Task item: From the data below, copy exactly the lines that lie between the one holding "Answer: substitution energy E_sub -1.99 eV" and the one holding "Answer: substitution energy E_sub -0.02 eV", including both, and nothing more.

Entries provided:
Calculated properties

Q: What does DFT-PBEsol give for In_Sr (4-fold site) in SrHfO3 (space group Cmcm) (sublattice concentration 1/8)?
A: The substitution energy E_sub is 5.22 eV.

Q: What does DFT-HSE06 give for Sn_Ru in ordered RuCl2.5I0.5 (space group Amm2) (sublattice concentration 1/8) (remark: doubtful: it includes the strain energy of another functional's geometry)?
A: The substitution energy E_sub is -1.09 eV.

Task: estimate the r2SCAN+rVV10 result for Al substituting for Co in V2CoGa (space group P4/mmm) (1 in 8) (remark: doubtful: it includes the strain energy of another functional's geometry).
Answer: substitution energy E_sub -1.99 eV

Task: estimate the r2SCAN+rVV10 result for Te_S (next to 6 Mg) in MgPbSSe (space group P-6m2) (sublattice concentration 1/8).
Answer: substitution energy E_sub 1.21 eV

Task: estimate the optB88-vdW result for Sc_Hf in YHfGe (space group P4/nmm) (sublattice concentration 1/8) (remark: doubtful: it includes the strain energy of another functional's geometry).
Answer: substitution energy E_sub -0.09 eV

Q: What does PET-OMAD-S (machine-learned potential) give for Ti_Zr (8-fold site) in Zr5GaSn3 (space group P6_3/mcm) (sublattice concentration 1/20)?
A: The substitution energy E_sub is 0.40 eV.

Task: estimate the DFT-PBEsol result for Al_Zn in MnNi6Zn (space group P4/mmm) (sublattice concentration 1/4).
Answer: substitution energy E_sub -1.23 eV

Task: estimate the DFT-HSE06 result for Pt substituting for Pd (site 1 of 4) in Pd13Al9 (space group P-3m1) (1 in 26).
Answer: substitution energy E_sub -0.02 eV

PET-OMat-S (machine-learned potential) gives Y₃Sc₂InN₆ [Cm] (under biaxial strain of -2.25% in the (010) plane) an E_strain of 15.74 meV atom⁻¹ and a mean in-plane stress σ∥ (positive = tensile) of -8.564 GPa.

Result for this task:
Answer: substitution energy E_sub -1.99 eV

Task: estimate the r2SCAN+rVV10 result for Te_S (next to 6 Mg) in MgPbSSe (space group P-6m2) (sublattice concentration 1/8).
Answer: substitution energy E_sub 1.21 eV

Task: estimate the optB88-vdW result for Sc_Hf in YHfGe (space group P4/nmm) (sublattice concentration 1/8) (remark: doubtful: it includes the strain energy of another functional's geometry).
Answer: substitution energy E_sub -0.09 eV

Q: What does PET-OMAD-S (machine-learned potential) give for Ti_Zr (8-fold site) in Zr5GaSn3 (space group P6_3/mcm) (sublattice concentration 1/20)?
A: The substitution energy E_sub is 0.40 eV.

Task: estimate the DFT-PBEsol result for Al_Zn in MnNi6Zn (space group P4/mmm) (sublattice concentration 1/4).
Answer: substitution energy E_sub -1.23 eV

Task: estimate the DFT-HSE06 result for Pt substituting for Pd (site 1 of 4) in Pd13Al9 (space group P-3m1) (1 in 26).
Answer: substitution energy E_sub -0.02 eV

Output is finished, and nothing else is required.